What the task asks —
Every single entry below should be reproduced verbatim.
**********
PBEsol ΔSCF on HSE06 geometries predicts that a Si atom (bonded to 3 O at 1.61 to 1.64 Å and 1 Si at 2.31 Å; 1.5 Å from the defect's centre; 2.1 Å into the amorphous SiO2 from the interface) at an O vacancy (charge 0; 2.5 Å into the amorphous SiO2 from the interface) in a stack of SiO2 film on the Si(110) substrate (remark: atoms' shifts narrowly missed their lab check; one small model of the interface; the frozen core made Si's shifts 12% too large in test molecules) has a Si 2p binding energy shift with respect to the same atom without the defect of -0.74 eV, an initial-state Si 2p binding energy shift relative to the same atom in the defect-free structure of -0.35 eV and a Si 2p ΔBE, final-state part (with defect minus without, same atom) of -0.39 eV.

First-principles data

methylated a-SiO2 (SiOCH model) with 2.8 Si-CH3 and 1.4 OH per nm², reaction O-H* + Ru(PhEt)(Et-chd) → O-Ru(PhEt)(Et-chd·H)* (Ru(PhEt)(Et-chd) = (1-ethyl-1,4-cyclohexadiene)(ethylbenzene)ruthenium) at a full inhibitor layer of bis(dimethylamino)dimethylsilane (bound by SiMe2(NMe2)2 + H* → SiC4H12N* + C2H7N; 0.7 per nm²), cell footprint 1.45 nm² by r2SCAN+rVV10 (remark: one patch of a glass that a learned potential made; the slab may have a lower form) → q_Bader of the reacting O atom at the transition state -1.58 e, q_Bader of the reacting H atom at the transition state 0.10 e, q_Bader of the reacting Ru atom at the transition state 0.84 e, q_Bader of the reacting C atom at the transition state -0.06 e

reaction Mo((CH3)3CN)2(N(CH3)2)2* → Mo((CH3)3CN)(N(CH3)2)2* + (CH3)3CN* on Mo(110) precovered with 3.4 C2H5 per nm², 1.75 nm² cell | RPBE//rev-vdW-DF2 (remark: the layer rearranges into a higher form than its reference, and a lower one may exist; the reactant is unbound in this method, so this means little) | activation barrier from the adsorbed reactant 0.63 eV
reaction cyclo[C(C(C)(CH3))CCC(C)CHCH]* → CH3C(C)C(CC)CHCHCC* on Ru(0001) | rev-vdW-DF2 (remark: this method missed its lab check) | activation barrier from the adsorbed reactant 0.84 eV
the reaction Rh(acac)3* → Rh(CH3C(O)CHC(CH2)O)(acac)2* + H* on Rh(111) precovered with 10.2 Si per nm², 1.57 nm² cell, acac: acetylacetonate | rev-vdW-DF2 (remark: this method missed its lab check on clean surfaces' barriers; the barrier may be too high, as the path starts above the reactants' lowest state; the surface itself rearranges) | activation barrier from the adsorbed reactant 1.02 eV | energy of the transition state relative to the gas-phase reactant -0.94 eV | energy of the transition state less that on the clean surface, both relative to the gas 1.11 eV
reaction Ir(acac)* → Ir* + acac* on Ir(211), acac: acetylacetonate | rev-vdW-DF2 (remark: this method missed its lab check; the saddle is mainly another motion than the bond's breaking) | activation barrier from the adsorbed reactant 0.61 eV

{"compound": "Pm-3m Ni₃Si(100) on a P-31m CdAs₂O₆(10-10) substrate, fit 2", "method": "r²SCAN+rVV10", "smallest cross-interface atomic separation [Å]": 1.90, "interfacial dipole shift [eV]": -2.03}
{"compound": "P63/mmc Hf(0001) on R-3 La4Ti3O12(0001)", "method": "r²SCAN+rVV10", "smallest cross-interface atomic separation [Å]": 2.22, "interfacial dipole shift [eV]": 2.61}
{"compound": "P4₂/mnm MoO₂(001) on an I-4 BAsO₄(100) substrate", "method": "r²SCAN+rVV10", "smallest cross-interface atomic separation [Å]": 1.69, "interfacial dipole shift [eV]": -3.25}
{"compound": "P6₃/mmc C(0001) on a P4/nmm PrSF(001) substrate", "method": "r²SCAN+rVV10", "smallest cross-interface atomic separation [Å]": 3.56, "interfacial dipole shift [eV]": -0.620}
{"compound": "Fm-3m Cu(100) on an I-4 ZnGa₂S₄(100) substrate", "method": "r²SCAN+rVV10", "smallest cross-interface atomic separation [Å]": 2.28, "interfacial dipole shift [eV]": -1.22}
{"compound": "P2₁3 RuSi(100) on a F-43m InSb(100) substrate, fit 2", "method": "r²SCAN+rVV10", "smallest cross-interface atomic separation [Å]": 2.62, "interfacial dipole shift [eV]": -0.232}
{"compound": "Pnma Ni₂Ge(100) on a R-3m KLaO₂(10-14) substrate", "method": "r²SCAN+rVV10", "smallest cross-interface atomic separation [Å]": 1.92, "interfacial dipole shift [eV]": 2.50}
{"compound": "Fm-3m Al(100) on a P2₁/c As₂S₃(010) substrate", "method": "r²SCAN+rVV10", "smallest cross-interface atomic separation [Å]": 2.23, "interfacial dipole shift [eV]": -0.657}
{"compound": "Fm-3m TiN(100) on a F-43m BeTe(100) substrate", "method": "r²SCAN+rVV10", "smallest cross-interface atomic separation [Å]": 1.62, "interfacial dipole shift [eV]": -1.75}
{"compound": "Fm-3m Au(110) on a Fdd2 Ag₂O₃(010) substrate", "method": "r²SCAN+rVV10", "smallest cross-interface atomic separation [Å]": 2.09, "interfacial dipole shift [eV]": -1.53}
{"compound": "Fm-3m YP(100) on an I4/mmm Rb₂HgO₂(001) substrate", "method": "r²SCAN+rVV10", "smallest cross-interface atomic separation [Å]": 2.42, "interfacial dipole shift [eV]": 3.63}
{"compound": "R-3m Bi₃Se₄(0001) on a P6₃/mmc MoSe₂(0001) substrate", "method": "r²SCAN+rVV10", "smallest cross-interface atomic separation [Å]": 3.54, "interfacial dipole shift [eV]": -0.00305}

Computed values

orthorhombic In3 Y2 Zn1 in Fmmm, #69 / DFT-r2SCAN / states at the Fermi level 0.43 per eV per atom
tetragonal Cu2 F8 Li1 Lu1 in I422, #97 / DFT-r2SCAN / theoretical least direct gap 2.26 eV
**********
Solution below —
PBEsol ΔSCF on HSE06 geometries predicts that a Si atom (bonded to 3 O at 1.61 to 1.64 Å and 1 Si at 2.31 Å; 1.5 Å from the defect's centre; 2.1 Å into the amorphous SiO2 from the interface) at an O vacancy (charge 0; 2.5 Å into the amorphous SiO2 from the interface) in a stack of SiO2 film on the Si(110) substrate (remark: atoms' shifts narrowly missed their lab check; one small model of the interface; the frozen core made Si's shifts 12% too large in test molecules) has a Si 2p binding energy shift with respect to the same atom without the defect of -0.74 eV, an initial-state Si 2p binding energy shift relative to the same atom in the defect-free structure of -0.35 eV and a Si 2p ΔBE, final-state part (with defect minus without, same atom) of -0.39 eV.

First-principles data

methylated a-SiO2 (SiOCH model) with 2.8 Si-CH3 and 1.4 OH per nm², reaction O-H* + Ru(PhEt)(Et-chd) → O-Ru(PhEt)(Et-chd·H)* (Ru(PhEt)(Et-chd) = (1-ethyl-1,4-cyclohexadiene)(ethylbenzene)ruthenium) at a full inhibitor layer of bis(dimethylamino)dimethylsilane (bound by SiMe2(NMe2)2 + H* → SiC4H12N* + C2H7N; 0.7 per nm²), cell footprint 1.45 nm² by r2SCAN+rVV10 (remark: one patch of a glass that a learned potential made; the slab may have a lower form) → q_Bader of the reacting O atom at the transition state -1.58 e, q_Bader of the reacting H atom at the transition state 0.10 e, q_Bader of the reacting Ru atom at the transition state 0.84 e, q_Bader of the reacting C atom at the transition state -0.06 e

reaction Mo((CH3)3CN)2(N(CH3)2)2* → Mo((CH3)3CN)(N(CH3)2)2* + (CH3)3CN* on Mo(110) precovered with 3.4 C2H5 per nm², 1.75 nm² cell | RPBE//rev-vdW-DF2 (remark: the layer rearranges into a higher form than its reference, and a lower one may exist; the reactant is unbound in this method, so this means little) | activation barrier from the adsorbed reactant 0.63 eV
reaction cyclo[C(C(C)(CH3))CCC(C)CHCH]* → CH3C(C)C(CC)CHCHCC* on Ru(0001) | rev-vdW-DF2 (remark: this method missed its lab check) | activation barrier from the adsorbed reactant 0.84 eV
the reaction Rh(acac)3* → Rh(CH3C(O)CHC(CH2)O)(acac)2* + H* on Rh(111) precovered with 10.2 Si per nm², 1.57 nm² cell, acac: acetylacetonate | rev-vdW-DF2 (remark: this method missed its lab check on clean surfaces' barriers; the barrier may be too high, as the path starts above the reactants' lowest state; the surface itself rearranges) | activation barrier from the adsorbed reactant 1.02 eV | energy of the transition state relative to the gas-phase reactant -0.94 eV | energy of the transition state less that on the clean surface, both relative to the gas 1.11 eV
reaction Ir(acac)* → Ir* + acac* on Ir(211), acac: acetylacetonate | rev-vdW-DF2 (remark: this method missed its lab check; the saddle is mainly another motion than the bond's breaking) | activation barrier from the adsorbed reactant 0.61 eV

{"compound": "Pm-3m Ni₃Si(100) on a P-31m CdAs₂O₆(10-10) substrate, fit 2", "method": "r²SCAN+rVV10", "smallest cross-interface atomic separation [Å]": 1.90, "interfacial dipole shift [eV]": -2.03}
{"compound": "P63/mmc Hf(0001) on R-3 La4Ti3O12(0001)", "method": "r²SCAN+rVV10", "smallest cross-interface atomic separation [Å]": 2.22, "interfacial dipole shift [eV]": 2.61}
{"compound": "P4₂/mnm MoO₂(001) on an I-4 BAsO₄(100) substrate", "method": "r²SCAN+rVV10", "smallest cross-interface atomic separation [Å]": 1.69, "interfacial dipole shift [eV]": -3.25}
{"compound": "P6₃/mmc C(0001) on a P4/nmm PrSF(001) substrate", "method": "r²SCAN+rVV10", "smallest cross-interface atomic separation [Å]": 3.56, "interfacial dipole shift [eV]": -0.620}
{"compound": "Fm-3m Cu(100) on an I-4 ZnGa₂S₄(100) substrate", "method": "r²SCAN+rVV10", "smallest cross-interface atomic separation [Å]": 2.28, "interfacial dipole shift [eV]": -1.22}
{"compound": "P2₁3 RuSi(100) on a F-43m InSb(100) substrate, fit 2", "method": "r²SCAN+rVV10", "smallest cross-interface atomic separation [Å]": 2.62, "interfacial dipole shift [eV]": -0.232}
{"compound": "Pnma Ni₂Ge(100) on a R-3m KLaO₂(10-14) substrate", "method": "r²SCAN+rVV10", "smallest cross-interface atomic separation [Å]": 1.92, "interfacial dipole shift [eV]": 2.50}
{"compound": "Fm-3m Al(100) on a P2₁/c As₂S₃(010) substrate", "method": "r²SCAN+rVV10", "smallest cross-interface atomic separation [Å]": 2.23, "interfacial dipole shift [eV]": -0.657}
{"compound": "Fm-3m TiN(100) on a F-43m BeTe(100) substrate", "method": "r²SCAN+rVV10", "smallest cross-interface atomic separation [Å]": 1.62, "interfacial dipole shift [eV]": -1.75}
{"compound": "Fm-3m Au(110) on a Fdd2 Ag₂O₃(010) substrate", "method": "r²SCAN+rVV10", "smallest cross-interface atomic separation [Å]": 2.09, "interfacial dipole shift [eV]": -1.53}
{"compound": "Fm-3m YP(100) on an I4/mmm Rb₂HgO₂(001) substrate", "method": "r²SCAN+rVV10", "smallest cross-interface atomic separation [Å]": 2.42, "interfacial dipole shift [eV]": 3.63}
{"compound": "R-3m Bi₃Se₄(0001) on a P6₃/mmc MoSe₂(0001) substrate", "method": "r²SCAN+rVV10", "smallest cross-interface atomic separation [Å]": 3.54, "interfacial dipole shift [eV]": -0.00305}

Computed values

orthorhombic In3 Y2 Zn1 in Fmmm, #69 / DFT-r2SCAN / states at the Fermi level 0.43 per eV per atom
tetragonal Cu2 F8 Li1 Lu1 in I422, #97 / DFT-r2SCAN / theoretical least direct gap 2.26 eV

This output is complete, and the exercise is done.